### Work required
Below are the records; count the lines in which "PBEsol" occurs and report only that number.

Collected data entries
=====

Relaxed surfaces of LaAgSi2 (Cmcm)

Miller indices refer to the conventional cell with roughly a = 4.3 Å, b = 17.4 Å, c = 4.2 Å. A slab's termination, or an adsorbate's site, needn't be the most stable one. Unless it was free, the lattice is the bulk crystal's, which may come from another functional.

A (131) slab (8 Ag, 8 La and 16 Si atoms), relaxed in PBEsol:
32
Lattice="6.0209 0 0 1.4577 9.8167 0 0 0 24.9965" pbc="T T F"
Si 5.297 4.793 7.747
Si 6.876 8.499 8.188
La 2.252 5.787 8.39
Ag 0.747 2.86 8.545
Ag 3.839 2.861 8.505
La 3.753 9.595 8.696
Si 5.233 6.869 8.78
Si 5.289 0.834 9.047
Si 2.306 3.391 10.455
Si 3.81 7.204 10.734
La 5.317 4.495 11.067
Ag 0.781 1.418 11.152
Ag 3.855 1.458 11.156
La 6.797 8.216 11.338
Si 2.283 5.502 11.524
Si 3.788 9.287 11.806
Si 5.339 2.039 13.19
Si 6.843 5.823 13.473
La 2.329 3.11 13.658
Ag 0.867 0.091 13.845
Ag 3.813 0.051 13.841
La 3.809 6.83 13.93
Si 5.317 4.122 14.262
Si 6.821 7.934 14.542
Si 2.379 0.675 15.949
Si 3.893 4.457 16.217
La 5.373 1.731 16.3
Ag 2.358 8.465 16.451
Ag 5.287 8.465 16.492
La 0.853 5.539 16.606
Si 2.25 2.826 16.808
Si 3.829 6.533 17.25

A (021) slab (6 Ag, 6 La and 12 Si atoms), relaxed in PBEsol:
24
Lattice="4.2797 0 0 2.1399 9.6909 0 0 0 26.6661" pbc="T T F"
La 2.14 3.057 8.069
Ag 4.28 9.484 8.819
Si 4.28 5.027 8.865
Si 4.28 1.092 8.984
Si 4.28 7.155 9.845
Si 4.28 3.088 10.272
Ag 2.14 8.444 10.354
La 2.14 5.21 11.27
La 2.14 1.19 11.648
Ag 4.28 7.6 12.37
Si 4.28 3.292 12.659
Si 2.14 8.881 12.931
Si 4.28 5.386 13.736
Si 4.28 1.285 14.007
Ag 2.14 6.667 14.296
La 2.14 3.386 15.018
La 4.28 9.058 15.396
Ag 4.28 5.823 16.312
Si 4.28 1.488 16.394
Si 2.14 7.113 16.821
Si 4.28 3.484 17.682
Ag 2.14 4.783 17.847
Si 2.14 9.24 17.801
La 2.14 1.52 18.597

A (150) slab (8 Ag, 8 La and 16 Si atoms), relaxed in PBEsol:
32
Lattice="4.235 0 0 0 13.8006 0 0 0 25.1515" pbc="T T F"
Si 3.176 0.017 8.076
Si 1.059 5.45 8.131
Ag 3.176 11.222 8.13
La 1.059 2.249 8.476
La 3.176 7.729 8.551
Si 1.059 10.034 8.795
Si 3.176 4.584 8.915
Ag 1.059 12.76 9.111
Ag 3.176 0.578 10.56
Si 3.176 3.138 10.767
Si 1.059 8.711 10.762
La 1.059 5.524 11.233
La 3.176 11.061 11.241
Si 3.176 7.888 11.608
Si 1.059 13.43 11.647
Ag 1.059 2.232 11.882
Ag 3.176 3.876 13.27
Si 3.176 6.478 13.505
Si 1.059 12.02 13.543
La 3.176 0.584 13.919
La 1.059 8.848 13.91
Si 1.059 2.969 14.384
Si 3.176 11.197 14.39
Ag 1.059 5.529 14.591
Ag 3.176 7.148 16.04
Si 1.059 1.524 16.237
Si 3.176 9.874 16.357
La 1.059 12.179 16.601
La 3.176 3.858 16.675
Si 3.176 0.658 17.02
Ag 1.059 8.687 17.021
Si 1.059 6.091 17.075

A (061) slab (10 Ag, 10 La and 20 Si atoms), relaxed in PBEsol:
40
Lattice="4.2797 0 0 2.1399 15.4076 0 0 0 26.4191" pbc="T T F"
Si 4.28 3.739 7.871
La 2.139 1.454 8.096
Ag 4.28 6.359 8.083
Si 2.14 14.513 8.276
Si 2.14 12.091 8.482
Si 2.14 7.467 8.788
La 4.28 9.78 8.759
Ag 2.14 4.712 8.864
Si 4.28 0.413 10.215
Ag 4.28 2.982 10.31
La 4.28 13.425 10.413
Si 2.14 11.093 10.642
Si 2.141 8.657 10.831
La 4.28 6.235 11.162
Ag 2.14 1.263 11.44
Si 2.14 3.86 11.397
Si 2.14 12.401 12.595
Ag 2.14 14.974 12.621
La 4.28 9.95 12.786
Si 2.141 7.58 13.04
Si 2.139 5.161 13.379
La 4.279 2.791 13.633
Si 2.14 0.34 13.824
Ag 4.28 13.175 13.798
Si 2.14 8.881 15.023
Ag 2.14 11.478 14.979
La 4.279 6.506 15.257
Si 2.139 4.084 15.588
Si 2.14 1.648 15.777
La 2.139 14.723 16.006
Ag 4.28 9.759 16.109
Si 4.28 12.328 16.204
Si 2.14 5.274 17.631
Ag 2.14 8.029 17.555
La 4.279 2.961 17.66
Si 2.139 0.65 17.937
Si 4.279 13.636 18.143
Ag 4.28 6.382 18.336
La 2.14 11.287 18.323
Si 4.28 9.002 18.549
Sn 8.003 9.265 -9.957
Sn 9.954 14.6 -9.957
O 0.005 3.331 -9.85
O 3.991 3.345 -9.854
Sn 3.991 9.2 -9.923
O 7.976 14.005 -9.855
O 1.983 8.672 -9.785
O 5.999 8.674 -9.783
O 9.857 5.843 -9.393
O 3.961 11.13 -9.37
O 8.053 11.182 -9.392
O 2.216 5.81 -9.307
O 5.757 5.811 -9.312
O 2.004 2.92 -8.058
O 5.974 13.597 -8.059
In 0.032 1.993 -7.96
O 3.99 8.018 -8.047
O 8.064 8.319 -8.039
In 3.989 12.636 -7.955
In 7.946 12.673 -7.96
O 9.89 13.657 -8.041
Sn 3.988 5.375 -7.948
In 1.814 7.471 -7.95
In 6.163 7.469 -7.95
O 0.067 0.585 -6.457
O 2.186 5.917 -6.528
O 5.818 5.916 -6.527
O 4.036 11.223 -6.457
O 7.997 11.264 -6.459
O 0.005 3.172 -5.98
O 3.987 3.151 -5.965
O 1.97 8.517 -6.006
O 6.007 8.518 -6.006
In 3.987 9.216 -5.99
In 8.012 9.269 -5.967
O 7.97 13.85 -5.98
In 9.938 14.602 -5.966
In 1.972 3.851 -5.943
In 6.002 3.851 -5.942
Sn 2.004 6.828 -4.621
Sn 5.98 6.825 -4.623
Sn 9.969 6.808 -4.616
O 7.968 7.375 -4.555
Sn 3.992 12.122 -4.608
Sn 7.99 12.146 -4.617
O 1.993 2.035 -4.499
O 0.015 7.377 -4.546
O 3.992 7.389 -4.543
O 5.99 12.706 -4.502
O 1.965 4.9 -4.09
O 5.99 4.899 -4.088
O 3.955 10.201 -4.069
O 8.006 10.226 -4.057
O 9.896 15.562 -4.056
O 3.99 2.471 -2.729
In 1.987 3.373 -2.659
In 5.994 3.371 -2.659
O 2.004 7.785 -2.737
O 5.98 7.784 -2.739
O 9.957 7.798 -2.737
In 0.012 8.705 -2.654
In 3.993 8.704 -2.652
In 7.97 8.704 -2.657
O 7.999 13.135 -2.735
O 6.086 4.81 -1.151
O 0.096 10.134 -1.172
O 7.94 10.133 -1.174
O 1.916 4.81 -1.149
O 4.03 10.095 -1.142
O 1.995 2.172 -0.704
In 1.999 6.819 -0.705
In 5.979 6.819 -0.705
In 9.951 6.803 -0.719
O 0.02 7.532 -0.656
O 3.989 7.512 -0.662
O 7.958 7.534 -0.66
In 3.988 12.1 -0.716
In 8.001 12.139 -0.72
O 5.983 12.848 -0.704

One interstitial Sn atom (In20O50Sn11, charge +3, atomic moments summing to 0.8 μB), loosely relaxed in r2SCAN:
81
Lattice="0 0 -10.6093 0 10.6736 0 9.9744 5.3368 0" pbc="T T T"
Sn 2 3.849 -9.953
Sn 5.997 3.89 -10
Sn 4.055 9.138 -9.975
Sn 7.971 9.23 -9.996
Sn 9.914 14.473 -9.976
O 6.006 8.629 -9.902
O 7.962 13.966 -9.898
O 4.004 3.284 -9.842
O 9.968 8.625 -9.841
O 1.996 8.949 -9.523
O 1.966 5.802 -9.429
O 6.048 5.804 -9.43
O 7.852 11.143 -9.434
O 0.353 0.414 -9.233
O 3.629 11.088 -9.233
O 1.997 2.863 -8.05
O 4.056 8.176 -8.083
O 7.932 8.288 -8.064
O 9.91 13.515 -8.084
O 6.036 13.622 -8.063
In 1.996 7.252 -7.99
In 6.011 7.277 -7.988
In 9.858 7.485 -7.969
In 7.957 12.613 -7.99
In 4.109 12.822 -7.97
Sn 1.995 10.591 -7.94
O 0.38 0.539 -6.617
O 1.995 8.982 -6.583
O 3.621 11.212 -6.618
O 6.091 5.888 -6.473
O 7.965 11.222 -6.476
O 2.018 5.981 -6.384
O 3.999 3.141 -6.011
In 1.993 3.896 -6.022
In 5.999 3.894 -5.984
O 6.003 8.471 -5.978
O 9.963 8.475 -6.009
In 4.059 9.156 -5.992
In 7.964 9.229 -5.979
O 7.961 13.809 -5.974
In 9.904 14.495 -5.993
Sn 0.031 1.469 -4.643
O 1.997 2.029 -4.555
Sn 5.991 6.779 -4.64
O 8.004 7.327 -4.555
O 0.083 7.412 -4.584
O 3.914 7.409 -4.584
Sn 3.963 12.142 -4.646
Sn 7.981 12.115 -4.644
O 5.964 12.66 -4.571
Sn 1.998 6.667 -4.476
O 4.007 10.211 -4.152
O 9.952 15.548 -4.151
O 1.962 4.765 -4.058
O 5.867 4.864 -4.079
O 8.037 10.202 -4.073
O 3.98 2.385 -2.751
O 5.968 7.779 -2.769
O 7.999 13.116 -2.775
O 0.013 2.386 -2.746
In 5.964 3.326 -2.685
O 1.997 7.807 -2.72
In 4.009 8.735 -2.67
In 8.002 8.665 -2.677
In 9.961 14.072 -2.67
In 1.996 3.262 -2.648
O 2.049 4.702 -1.187
O 5.911 4.768 -1.214
O 8.133 10.105 -1.208
O 4.098 10.133 -1.121
O 9.884 15.47 -1.121
In 1.993 6.685 -0.788
In 7.977 12.106 -0.751
In 0.006 1.465 -0.71
O 1.995 2.13 -0.66
In 5.983 6.771 -0.747
O 0.058 7.513 -0.692
O 3.927 7.515 -0.689
O 7.99 7.489 -0.692
In 3.983 12.138 -0.712
O 5.973 12.826 -0.703

Hf 9.319 6.381 21.894
Hf 0.569 3.716 22.993
Hf 4.069 3.716 22.994
Hf 7.569 3.716 22.993
Hf 0.569 8.968 22.993
Hf 4.07 8.966 22.994
Hf 7.569 8.966 22.991
O 2.32 2.569 23.418
O 5.819 2.571 23.418
O 9.318 2.569 23.416
O 2.316 5.011 23.37
O 5.818 5.012 23.369
O 9.318 5.01 23.366
O 2.319 7.82 23.419
O 5.82 7.821 23.417
O 9.319 7.819 23.418
O 2.316 10.261 23.367
O 5.819 10.262 23.366
O 9.317 10.261 23.364

A slab (Hf24O103Rb6Si24Sn2), relaxed in r2SCAN:
159
Lattice="10.5 0 0 0 10.5 0 0 0 29" pbc="T T F"
O 4.816 9.271 5.08
O 5.303 1.534 5.207
O 2.946 6.941 5.304
O 7.318 10.379 5.292
O 1.127 8.597 5.395
O 5.71 4.229 5.508
Si 5.718 0.02 5.654
O 1.994 0.681 5.724
O 5.503 6.865 5.788
Si 4.252 7.87 5.796
O 0.053 6.23 5.871
O 7.854 5.862 6.006
Si 1.434 7.113 5.989
O 9.991 10.393 5.998
Si 5.011 2.874 6.089
O 3.381 3.003 6.055
O 0.699 2.908 6.164
Si 1.025 9.971 6.223
Si 8.499 0.38 6.304
O 8.59 2.023 6.281
Si 6.28 5.552 6.295
Si 2.096 2.129 6.48
Si 9.253 5.872 6.839
Si 9.8 2.844 7.011
O 5.594 0.103 7.277
O 3.852 8.416 7.263
O 9.397 4.352 7.377
O 5.571 2.79 7.633
O 1.685 7.072 7.609
O 8.112 10.235 7.747
O 1.512 9.627 7.753
O 6.005 5.307 7.896
O 2.183 1.842 8.085
O 9.069 6.907 8.102
Si 2.499 8.381 8.145
O 10.091 1.973 8.348
Si 6.66 10.375 8.459
Si 5.738 3.947 8.772
O 6.323 8.951 9.129
Si 0.96 1.838 9.182
O 4.149 4.154 9.248
O 6.85 1.008 9.597
O 3.107 8.355 9.613
Si 9.373 6.876 9.73
O 0.893 3.127 10.122
O 9.92 5.385 10.104
O 0.958 0.579 10.189
O 6.564 3.812 10.17
O 0.158 7.799 10.194
O 7.956 7.417 10.5
Si 6.704 8.509 10.625
Si 3.667 4.706 10.688
Si 0.561 4.491 10.886
O 2.101 5.075 10.89
O 4.277 6.193 10.878
Si 3.76 7.709 10.945
Si 7.499 0.87 11.096
O 9.084 1.058 11.321
O 5.214 8.365 11.341
O 7.244 9.797 11.481
Si 0.158 0.583 11.663
O 4.434 3.664 11.724
Si 0.81 8.05 11.698
Si 6.114 3.503 11.778
O 2.479 8.041 11.924
O 6.549 1.887 11.961
O 0.183 9.484 12.103
Rb 3.486 0.888 12.201
O 0.043 4.323 12.382
O 0.918 1.393 12.745
O 0.258 6.946 12.701
O 6.679 4.299 13.001
Si 10.411 5.501 13.542
Rb 8.38 8.44 13.523
O 8.877 5.765 13.913
O 6.361 6.983 14.646
O 0.965 5.299 14.69
Sn 7.181 5.137 14.93
Rb 0.353 2.498 15.15
Rb 3.561 6.604 15.055
Rb 6.305 1.691 15.367
O 8.293 3.7 15.861
O 5.413 4.455 15.861
Rb 0.038 7.583 15.89
O 8.216 9.327 16.107
Sn 6.765 7.869 16.415
O 5.362 9.312 16.411
O 8.058 6.244 16.624
O 3.117 3.344 17.71
O 10.435 3.325 17.723
Hf 8.687 4.508 17.669
O 5.645 6.621 17.658
O 10.326 0.635 17.801
Hf 4.857 4.622 17.798
O 6.797 0.937 17.903
O 10.419 5.842 17.928
O 3.043 5.867 17.859
O 2.988 8.624 17.876
O 3.115 0.583 17.978
Hf 8.463 10.137 17.964
O 6.778 4.023 18.21
Hf 4.748 9.831 18.227
Hf 1.523 4.504 18.308
O 10.008 8.697 18.356
O 7.174 8.657 18.503
Hf 1.385 9.792 18.494
Hf 3.27 2.026 19.407
Hf 10.238 2.009 19.401
Hf 6.749 2.242 19.439
O 4.913 3.161 19.442
Hf 3.194 7.196 19.406
O 8.618 3.188 19.487
Hf 6.469 7.051 19.49
Hf 10.279 7.073 19.495
O 4.851 8.405 19.667
O 1.497 3.112 19.76
O 8.39 6.197 19.784
O 1.475 8.318 19.848
O 8.545 0.608 19.873
O 4.951 0.665 19.88
O 1.468 5.814 19.944
O 4.864 5.812 19.917
O 1.412 0.596 19.958
O 3.191 1.796 21.57
O 6.686 1.792 21.572
O 10.191 1.791 21.576
O 3.193 7.045 21.578
O 6.688 7.042 21.581
O 10.188 7.041 21.581
O 3.185 4.519 21.773
O 6.687 4.518 21.772
O 10.191 4.514 21.772
O 3.187 9.77 21.776
O 6.689 9.764 21.771
O 10.188 9.766 21.767
Hf 1.437 0.382 22.057
Hf 4.939 0.379 22.058
Hf 8.438 0.38 22.058
Hf 1.438 5.63 22.065
Hf 4.937 5.632 22.066
Hf 8.44 5.631 22.063
Hf 3.188 3.042 23.158
Hf 6.686 3.044 23.156
Hf 10.189 3.045 23.159
Hf 3.188 8.295 23.162
Hf 6.689 8.293 23.163
Hf 10.189 8.298 23.16
O 1.446 1.749 23.531
O 4.94 1.749 23.53
O 8.431 1.752 23.528
O 1.444 7.002 23.534
O 4.939 6.999 23.54
O 8.44 7.001 23.536
O 1.436 4.189 23.591
O 4.934 4.189 23.586
O 8.44 4.191 23.583
O 1.434 9.443 23.585
O 4.939 9.439 23.584
O 8.439 9.443 23.584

=====

### Task response
4